REQUIRED ACTION —
The data below should be duplicated in full, unchanged.

--- SUPPLIED DATA Enclosed Below ---

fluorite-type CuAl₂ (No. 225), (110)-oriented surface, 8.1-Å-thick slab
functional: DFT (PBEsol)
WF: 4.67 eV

--- End of Enclosed SUPPLIED DATA ---

EXPECTED ANSWER —
fluorite-type CuAl₂ (No. 225), (110)-oriented surface, 8.1-Å-thick slab
functional: DFT (PBEsol)
WF: 4.67 eV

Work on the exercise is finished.